_Exercise objective_:
Up to and including the line with "CaZnGa4 (Cmcm), relaxed", return every line from the start of the entries below exactly.

_Data for this task_:

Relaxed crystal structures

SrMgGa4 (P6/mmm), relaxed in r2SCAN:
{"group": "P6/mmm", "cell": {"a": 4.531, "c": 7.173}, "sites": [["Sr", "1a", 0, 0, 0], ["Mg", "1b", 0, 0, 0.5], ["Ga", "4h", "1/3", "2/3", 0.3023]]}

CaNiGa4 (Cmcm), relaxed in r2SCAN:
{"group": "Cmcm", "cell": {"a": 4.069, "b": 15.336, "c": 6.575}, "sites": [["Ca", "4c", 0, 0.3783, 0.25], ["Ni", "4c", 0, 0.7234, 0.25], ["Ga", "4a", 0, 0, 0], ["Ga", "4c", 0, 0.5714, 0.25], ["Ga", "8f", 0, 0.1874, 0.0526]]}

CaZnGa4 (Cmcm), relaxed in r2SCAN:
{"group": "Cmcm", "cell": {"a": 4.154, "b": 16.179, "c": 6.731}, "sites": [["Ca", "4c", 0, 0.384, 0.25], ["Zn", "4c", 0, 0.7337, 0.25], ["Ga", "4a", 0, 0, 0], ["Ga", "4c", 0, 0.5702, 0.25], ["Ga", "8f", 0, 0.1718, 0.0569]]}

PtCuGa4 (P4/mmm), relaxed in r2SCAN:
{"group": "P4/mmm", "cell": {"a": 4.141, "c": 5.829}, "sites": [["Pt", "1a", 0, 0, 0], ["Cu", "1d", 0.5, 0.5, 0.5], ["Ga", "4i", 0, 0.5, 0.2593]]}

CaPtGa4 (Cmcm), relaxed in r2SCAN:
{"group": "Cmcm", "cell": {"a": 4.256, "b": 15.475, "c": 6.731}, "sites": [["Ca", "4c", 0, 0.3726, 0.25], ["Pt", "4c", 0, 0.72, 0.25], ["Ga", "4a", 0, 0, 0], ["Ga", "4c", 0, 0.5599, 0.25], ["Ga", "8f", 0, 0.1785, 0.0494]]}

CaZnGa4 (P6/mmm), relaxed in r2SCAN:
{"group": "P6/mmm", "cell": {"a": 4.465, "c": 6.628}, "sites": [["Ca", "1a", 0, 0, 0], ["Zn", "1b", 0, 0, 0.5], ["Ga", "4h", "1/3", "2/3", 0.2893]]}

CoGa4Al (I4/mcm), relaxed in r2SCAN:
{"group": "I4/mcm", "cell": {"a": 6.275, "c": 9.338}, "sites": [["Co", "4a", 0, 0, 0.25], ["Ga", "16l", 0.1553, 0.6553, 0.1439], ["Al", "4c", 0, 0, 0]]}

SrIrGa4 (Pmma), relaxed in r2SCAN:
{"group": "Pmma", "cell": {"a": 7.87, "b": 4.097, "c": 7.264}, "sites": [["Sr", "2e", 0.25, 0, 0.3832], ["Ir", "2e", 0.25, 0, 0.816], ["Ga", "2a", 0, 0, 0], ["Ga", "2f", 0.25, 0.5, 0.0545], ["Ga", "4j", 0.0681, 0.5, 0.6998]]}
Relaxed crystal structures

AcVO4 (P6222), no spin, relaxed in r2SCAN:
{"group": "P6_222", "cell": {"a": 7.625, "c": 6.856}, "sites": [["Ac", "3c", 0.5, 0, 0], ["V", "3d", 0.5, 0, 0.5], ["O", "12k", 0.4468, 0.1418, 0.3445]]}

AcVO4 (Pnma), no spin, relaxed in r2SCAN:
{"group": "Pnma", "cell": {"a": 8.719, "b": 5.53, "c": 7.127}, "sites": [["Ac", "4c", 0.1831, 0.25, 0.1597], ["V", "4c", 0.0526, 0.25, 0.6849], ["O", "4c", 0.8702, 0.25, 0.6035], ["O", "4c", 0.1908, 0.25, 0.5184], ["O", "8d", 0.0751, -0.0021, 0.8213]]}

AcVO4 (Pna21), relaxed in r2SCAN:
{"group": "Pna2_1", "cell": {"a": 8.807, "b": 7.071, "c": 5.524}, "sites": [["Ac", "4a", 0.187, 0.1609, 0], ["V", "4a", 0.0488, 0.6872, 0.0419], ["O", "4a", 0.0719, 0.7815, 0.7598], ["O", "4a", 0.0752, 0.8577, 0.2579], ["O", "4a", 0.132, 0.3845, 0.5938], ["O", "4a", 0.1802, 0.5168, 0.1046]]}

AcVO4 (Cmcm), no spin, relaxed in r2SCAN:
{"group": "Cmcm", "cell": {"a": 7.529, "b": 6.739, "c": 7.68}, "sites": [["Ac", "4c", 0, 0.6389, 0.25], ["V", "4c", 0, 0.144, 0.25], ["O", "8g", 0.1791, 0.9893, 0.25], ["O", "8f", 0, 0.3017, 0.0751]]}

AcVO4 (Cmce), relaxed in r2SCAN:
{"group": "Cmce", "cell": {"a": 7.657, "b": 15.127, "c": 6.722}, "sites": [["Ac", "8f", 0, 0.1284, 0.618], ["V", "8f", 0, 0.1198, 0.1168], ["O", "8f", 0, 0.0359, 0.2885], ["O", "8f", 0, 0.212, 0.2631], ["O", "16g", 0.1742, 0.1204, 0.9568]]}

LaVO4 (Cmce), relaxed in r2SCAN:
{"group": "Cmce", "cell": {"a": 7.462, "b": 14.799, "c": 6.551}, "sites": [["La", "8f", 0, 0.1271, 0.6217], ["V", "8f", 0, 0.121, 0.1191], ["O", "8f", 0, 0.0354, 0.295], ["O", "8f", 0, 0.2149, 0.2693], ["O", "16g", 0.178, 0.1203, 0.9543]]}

_Response to this exercise_:
Relaxed crystal structures

SrMgGa4 (P6/mmm), relaxed in r2SCAN:
{"group": "P6/mmm", "cell": {"a": 4.531, "c": 7.173}, "sites": [["Sr", "1a", 0, 0, 0], ["Mg", "1b", 0, 0, 0.5], ["Ga", "4h", "1/3", "2/3", 0.3023]]}

CaNiGa4 (Cmcm), relaxed in r2SCAN:
{"group": "Cmcm", "cell": {"a": 4.069, "b": 15.336, "c": 6.575}, "sites": [["Ca", "4c", 0, 0.3783, 0.25], ["Ni", "4c", 0, 0.7234, 0.25], ["Ga", "4a", 0, 0, 0], ["Ga", "4c", 0, 0.5714, 0.25], ["Ga", "8f", 0, 0.1874, 0.0526]]}

CaZnGa4 (Cmcm), relaxed in r2SCAN:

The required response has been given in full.